> [Task item] Retype exactly the lines below, beginning with the first and ending with the line where "Gd7Ti8O26 (P1), relaxed" appears.

> [Recorded information]
::::
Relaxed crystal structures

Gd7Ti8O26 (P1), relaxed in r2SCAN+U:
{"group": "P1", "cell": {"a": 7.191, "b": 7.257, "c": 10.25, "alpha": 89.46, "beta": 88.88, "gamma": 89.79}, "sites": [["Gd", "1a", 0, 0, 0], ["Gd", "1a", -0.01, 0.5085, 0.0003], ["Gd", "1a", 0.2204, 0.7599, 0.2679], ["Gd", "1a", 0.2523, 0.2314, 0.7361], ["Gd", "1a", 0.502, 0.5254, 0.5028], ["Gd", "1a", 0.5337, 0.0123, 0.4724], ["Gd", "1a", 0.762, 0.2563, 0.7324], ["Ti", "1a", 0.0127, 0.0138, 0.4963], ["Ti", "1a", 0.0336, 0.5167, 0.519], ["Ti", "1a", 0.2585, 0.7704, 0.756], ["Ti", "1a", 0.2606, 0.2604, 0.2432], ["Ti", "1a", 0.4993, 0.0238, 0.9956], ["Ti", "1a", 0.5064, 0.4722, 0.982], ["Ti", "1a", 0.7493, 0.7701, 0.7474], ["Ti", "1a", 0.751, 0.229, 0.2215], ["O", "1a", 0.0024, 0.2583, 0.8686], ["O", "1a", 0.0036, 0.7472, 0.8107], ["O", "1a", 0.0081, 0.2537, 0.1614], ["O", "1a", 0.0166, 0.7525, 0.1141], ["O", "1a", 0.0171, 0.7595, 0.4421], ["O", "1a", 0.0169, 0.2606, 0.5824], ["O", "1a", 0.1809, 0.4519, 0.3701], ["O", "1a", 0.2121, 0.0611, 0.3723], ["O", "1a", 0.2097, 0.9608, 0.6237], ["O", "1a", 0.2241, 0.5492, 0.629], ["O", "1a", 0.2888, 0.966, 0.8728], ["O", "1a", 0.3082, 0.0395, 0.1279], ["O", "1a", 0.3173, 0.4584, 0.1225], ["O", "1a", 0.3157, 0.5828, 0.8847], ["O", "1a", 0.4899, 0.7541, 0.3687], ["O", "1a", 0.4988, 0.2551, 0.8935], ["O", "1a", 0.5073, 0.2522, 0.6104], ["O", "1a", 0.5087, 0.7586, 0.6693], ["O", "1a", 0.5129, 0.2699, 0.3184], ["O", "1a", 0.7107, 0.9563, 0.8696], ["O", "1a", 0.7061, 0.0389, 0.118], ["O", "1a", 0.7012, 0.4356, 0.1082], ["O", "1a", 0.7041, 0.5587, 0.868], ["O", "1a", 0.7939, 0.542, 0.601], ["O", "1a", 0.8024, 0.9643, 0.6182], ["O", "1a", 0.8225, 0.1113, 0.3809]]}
::::
> [Result of the task]
Relaxed crystal structures

Gd7Ti8O26 (P1), relaxed in r2SCAN+U:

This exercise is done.